> [How to complete this task] The listing below holds a line with "P -7.779 -11.669 14.661" and a later line with "Rh -7.782 -13.614 16.07". Write out those two lines and every line between them, exactly, and nothing else.

——————————

Relaxed structures: I4/mcm CuAl2(101) on Fm-3m Rh2P(100)

5 cells of CuAl2(101) on 8 of Rh2P(100), with [10-1] along [011]; the film is strained by +3.9% and +1.4% in the plane and −2.3% along its normal. The learned potential PET-MAD placed the film on the substrate, for up to three pairs of terminations. DFT then relaxed up to 6 Å on each side of the interface, with the rest of the substrate held and the rest of the film rigid, and the same atoms of each slab alone.

The interface (70 Al, 35 Cu, 40 P and 80 Rh atoms), relaxed in r2SCAN+rVV10:
225
Lattice="-7.7754 0 0 -3.8877 -15.5507 0 0 0 38.4" pbc="T T F"
P -9.718 -13.606 6.588
P -5.83 -13.606 6.588
P -9.718 -9.718 6.588
P -5.83 -9.718 6.588
P -5.831 -5.83 6.588
P -1.943 -5.83 6.588
P -5.83 -1.943 6.588
P -1.943 -1.943 6.588
Rh -7.774 -13.607 7.797
Rh -3.886 -13.607 7.797
Rh -9.717 -11.662 7.796
Rh -5.83 -11.662 7.796
Rh -7.774 -9.719 7.797
Rh -3.886 -9.719 7.797
Rh -9.717 -7.774 7.796
Rh -5.83 -7.774 7.796
Rh -7.774 -5.832 7.797
Rh -3.886 -5.832 7.797
Rh -5.83 -3.887 7.796
Rh -1.942 -3.887 7.796
Rh -7.774 -1.944 7.797
Rh -3.886 -1.944 7.797
Rh -5.83 0.001 7.796
Rh -1.942 0.001 7.796
P -7.775 -11.663 9.182
P -3.887 -11.663 9.182
P -7.775 -7.775 9.182
P -3.887 -7.775 9.182
P -7.775 -3.887 9.182
P -3.887 -3.887 9.182
P -3.887 0 9.182
P 0.001 0 9.182
Rh -7.775 -13.608 10.544
Rh -3.888 -13.608 10.544
Rh -9.72 -11.664 10.544
Rh -5.832 -11.664 10.544
Rh -7.775 -9.72 10.544
Rh -3.888 -9.72 10.544
Rh -5.832 -7.776 10.544
Rh -1.944 -7.776 10.544
Rh -7.775 -5.833 10.544
Rh -3.888 -5.833 10.544
Rh -5.832 -3.889 10.544
Rh -1.944 -3.889 10.544
Rh -7.775 -1.945 10.544
Rh -3.888 -1.945 10.544
Rh -5.832 -0.001 10.544
Rh -1.944 -0.001 10.544
P -9.719 -13.607 11.907
P -5.832 -13.607 11.907
P -9.719 -9.719 11.907
P -5.832 -9.719 11.907
P -5.832 -5.832 11.907
P -1.944 -5.832 11.907
P -5.832 -1.944 11.907
P -1.944 -1.944 11.907
Rh -7.775 -13.607 13.281
Rh -3.888 -13.607 13.281
Rh -9.719 -11.663 13.281
Rh -5.832 -11.663 13.281
Rh -7.775 -9.719 13.281
Rh -3.888 -9.719 13.281
Rh -5.832 -7.775 13.281
Rh -1.944 -7.775 13.281
Rh -7.775 -5.832 13.281
Rh -3.888 -5.832 13.281
Rh -5.832 -3.888 13.281
Rh -1.944 -3.888 13.281
Rh -7.775 -1.944 13.281
Rh -3.888 -1.944 13.281
Rh -5.832 0 13.281
Rh -1.944 0 13.281
P -7.776 -7.783 14.639
P -3.886 -7.784 14.631
P -7.771 -3.875 14.637
P -3.889 -3.872 14.639
P -11.66 -15.542 14.666
P -7.778 -15.544 14.663
P -7.779 -11.669 14.661
P -3.887 -11.676 14.662
Rh -5.846 -11.671 16.024
Rh -3.888 -9.722 15.991
Rh -5.829 -7.771 16.005
Rh -1.946 -7.77 16
Rh -7.782 -5.825 15.952
Rh -3.878 -5.828 15.963
Rh -5.826 -3.884 16.016
Rh -1.943 -3.877 15.995
Rh -7.768 -1.943 16.033
Rh -3.884 -1.935 16.023
Rh -5.835 -0.001 16.047
Rh -1.939 -0.004 16.038
Rh -7.782 -13.614 16.07
Rh -3.89 -13.608 16.081
Rh -9.713 -11.665 16.051
Rh -7.776 -9.715 16.06
P -5.82 -5.833 17.334
P -5.856 -13.64 17.43
P -9.708 -9.697 17.387
P -5.842 -9.714 17.378
P -1.953 -5.803 17.364
P -5.831 -1.958 17.415
P -1.928 -1.957 17.41
P -9.726 -13.617 17.451
Rh -7.751 -5.831 18.615
Rh -3.885 -9.702 18.687
Rh -5.845 -7.773 18.745
Rh -1.952 -7.726 18.727
Rh -3.914 -5.828 18.663
Rh -1.942 -3.917 18.722
Rh -9.806 -11.667 18.814
Rh -5.793 -11.675 18.768
Rh -5.838 -3.91 18.77
Rh -7.779 -2.009 18.81
Rh -3.876 -1.988 18.766
Rh -5.839 -0.031 18.83
Rh -1.982 -0.032 18.816
Rh -7.795 -13.666 18.909
Rh -3.93 -13.616 18.895
Rh -7.794 -9.675 18.877
Al -7.817 -11.667 20.238
Al -3.883 -7.585 20.284
Al -7.828 -7.542 20.297
Al -7.8 -4.065 20.274
Al -3.857 -4.026 20.273
Al -0.096 -0.142 20.344
Al -5.662 -9.723 20.413
Al -9.856 -9.538 20.415
Al -3.852 -0.133 20.424
Al -5.784 -2.072 20.471
Al -9.858 -13.622 20.556
Cu -5.805 -5.806 20.619
Cu -1.924 -2.102 20.637
Al -5.768 -13.412 20.741
Cu -3.912 -11.537 20.659
Cu -7.728 -9.623 21.721
Al -9.901 -11.262 22.342
Al -5.909 -7.69 22.29
Cu -7.579 -5.688 22.342
Al -1.809 -4.065 22.262
Cu -3.753 -2.457 22.289
Cu -3.636 -8.931 22.41
Cu -5.462 -0.638 22.403
Cu -11.363 -14.741 22.514
Cu -7.427 -11.987 22.586
Al -5.185 -4.681 22.826
Al -1.079 -1.399 22.843
Al -5.207 -10.942 22.874
Al -9.122 -7.848 22.865
Al -8.945 -13.908 23.068
Al -3.71 -6.698 23.942
Al -7.524 -3.59 23.99
Al -3.546 -0.523 23.992
Al -3.707 -12.861 24.078
Al -7.564 -9.825 24.1
Cu -9.147 -5.651 24.217
Cu -5.21 -2.536 24.247
Cu -5.143 -14.986 24.343
Cu -5.146 -8.779 24.367
Cu -9.004 -11.881 24.462
Al -6.621 -12.951 24.659
Al -2.813 -9.804 24.677
Al -6.739 -6.62 24.685
Al -2.886 -3.511 24.689
Al -6.69 -0.444 24.666
Al -9.095 -13.982 25.811
Al -5.208 -10.872 25.811
Al -9.095 -7.762 25.811
Al -5.208 -4.652 25.811
Al -1.32 -1.542 25.811
Cu -6.719 -14.99 26.168
Cu -10.607 -11.88 26.168
Cu -6.719 -8.769 26.168
Cu -2.832 -5.659 26.168
Cu -6.719 -2.549 26.168
Al -4.346 -13.981 26.529
Al -8.233 -10.871 26.529
Al -4.346 -7.761 26.529
Al -8.233 -4.651 26.529
Al -4.346 -1.541 26.529
Al -6.779 -12.903 27.632
Al -2.891 -9.793 27.632
Al -6.779 -6.683 27.632
Al -2.891 -3.573 27.632
Al -6.779 -0.463 27.632
Cu -8.297 -14.993 27.975
Cu -4.409 -11.883 27.975
Cu -8.297 -8.773 27.975
Cu -4.409 -5.662 27.975
Cu -8.297 -2.552 27.975
Al -9.8 -12.916 28.335
Al -5.912 -9.806 28.335
Al -2.025 -6.696 28.335
Al -5.912 -3.586 28.335
Al -2.025 -0.476 28.335
Al -4.427 -13.974 29.411
Al -8.315 -10.864 29.411
Al -4.427 -7.754 29.411
Al -8.315 -4.644 29.411
Al -4.427 -1.534 29.411
Cu -9.878 -15.014 29.813
Cu -5.99 -11.904 29.813
Cu -9.878 -8.794 29.813
Cu -5.99 -5.684 29.813
Cu -2.102 -2.574 29.813
Al -7.601 -13.939 30.176
Al -3.713 -10.829 30.176
Al -7.601 -7.718 30.176
Al -3.713 -4.608 30.176
Al -7.601 -1.498 30.176
Al -9.996 -12.906 31.235
Al -6.108 -9.796 31.235
Al -2.22 -6.686 31.235
Al -6.108 -3.575 31.235
Al -2.22 -0.465 31.235
Cu -3.747 -14.966 31.659
Cu -7.635 -11.856 31.659
Cu -3.747 -8.746 31.659
Cu -7.635 -5.636 31.659
Cu -3.747 -2.526 31.659
Al -5.563 -13.343 31.869
Al -9.451 -10.233 31.869
Al -5.563 -7.123 31.869
Al -1.676 -4.013 31.869
Al -5.563 -0.902 31.869

The strained slab of I4/mcm CuAl2(101) alone (70 Al and 35 Cu atoms), relaxed in r2SCAN+rVV10:
105
Lattice="-7.7754 0 0 -3.8877 -15.5507 0 0 0 25.6" pbc="T T F"
Al -7.986 -13.331 7.04
Al -4.098 -10.22 7.04
Al -7.986 -7.111 7.04
Al -4.098 -4 7.04
Al -7.986 -0.89 7.04
Cu -9.828 -14.974 7.322
Cu -5.94 -11.864 7.322
Cu -9.828 -8.753 7.322
Cu -5.94 -5.643 7.322
Cu -2.053 -2.533 7.322
Al -3.608 -12.909 7.74
Al -7.496 -9.799 7.739
Al -3.608 -6.689 7.739
Al -7.496 -3.579 7.74
Al -3.608 -0.469 7.739
Al -5.99 -13.967 8.805
Al -9.878 -10.857 8.805
Al -5.99 -7.747 8.805
Al -2.103 -4.637 8.805
Al -5.99 -1.527 8.805
Cu -11.456 -15.014 9.151
Cu -7.568 -11.904 9.151
Cu -3.681 -8.793 9.151
Cu -7.568 -5.683 9.151
Cu -3.681 -2.573 9.151
Al -9.095 -13.982 9.519
Al -5.207 -10.872 9.519
Al -9.095 -7.761 9.518
Al -5.207 -4.651 9.518
Al -1.32 -1.541 9.519
Al -3.707 -12.907 10.633
Al -7.594 -9.797 10.633
Al -3.707 -6.686 10.633
Al -7.594 -3.576 10.633
Al -3.707 -0.466 10.633
Cu -5.232 -14.975 10.993
Cu -9.12 -11.864 10.993
Cu -5.232 -8.754 10.993
Cu -9.119 -5.644 10.993
Cu -5.232 -2.534 10.993
Al -6.729 -12.867 11.338
Al -2.841 -9.757 11.338
Al -6.729 -6.647 11.338
Al -2.841 -3.537 11.338
Al -6.729 -0.427 11.338
Al -9.15 -13.966 12.443
Al -5.262 -10.856 12.443
Al -9.15 -7.746 12.443
Al -5.262 -4.636 12.443
Al -1.374 -1.526 12.443
Cu -6.774 -14.974 12.8
Cu -10.661 -11.864 12.8
Cu -6.774 -8.754 12.8
Cu -2.886 -5.643 12.8
Cu -6.774 -2.533 12.8
Al -4.4 -13.965 13.161
Al -8.288 -10.855 13.161
Al -4.4 -7.745 13.161
Al -8.288 -4.635 13.161
Al -4.4 -1.525 13.161
Al -6.833 -12.887 14.264
Al -2.945 -9.777 14.264
Al -6.833 -6.667 14.264
Al -2.945 -3.557 14.264
Al -6.833 -0.447 14.264
Cu -8.351 -14.977 14.607
Cu -4.463 -11.867 14.607
Cu -8.351 -8.757 14.607
Cu -4.463 -5.646 14.607
Cu -8.351 -2.536 14.607
Al -9.854 -12.9 14.967
Al -5.966 -9.79 14.967
Al -2.079 -6.68 14.967
Al -5.966 -3.57 14.967
Al -2.079 -0.46 14.967
Al -4.481 -13.958 16.043
Al -8.369 -10.848 16.043
Al -4.481 -7.738 16.043
Al -8.369 -4.628 16.043
Al -4.481 -1.518 16.043
Cu -9.932 -14.998 16.445
Cu -6.044 -11.888 16.445
Cu -9.932 -8.778 16.445
Cu -6.044 -5.668 16.445
Cu -2.156 -2.558 16.445
Al -7.655 -13.923 16.808
Al -3.767 -10.813 16.808
Al -7.655 -7.703 16.808
Al -3.767 -4.593 16.808
Al -7.655 -1.482 16.808
Al -10.05 -12.89 17.867
Al -6.162 -9.78 17.867
Al -2.275 -6.67 17.867
Al -6.162 -3.559 17.867
Al -2.275 -0.449 17.867
Cu -3.802 -14.95 18.291
Cu -7.689 -11.84 18.291
Cu -3.802 -8.73 18.291
Cu -7.689 -5.62 18.291
Cu -3.802 -2.51 18.291
Al -5.618 -13.327 18.501
Al -9.505 -10.217 18.501
Al -5.617 -7.107 18.501
Al -1.73 -3.997 18.501
Al -5.618 -0.887 18.501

——————————

> [Finished exercise]
P -7.779 -11.669 14.661
P -3.887 -11.676 14.662
Rh -5.846 -11.671 16.024
Rh -3.888 -9.722 15.991
Rh -5.829 -7.771 16.005
Rh -1.946 -7.77 16
Rh -7.782 -5.825 15.952
Rh -3.878 -5.828 15.963
Rh -5.826 -3.884 16.016
Rh -1.943 -3.877 15.995
Rh -7.768 -1.943 16.033
Rh -3.884 -1.935 16.023
Rh -5.835 -0.001 16.047
Rh -1.939 -0.004 16.038
Rh -7.782 -13.614 16.07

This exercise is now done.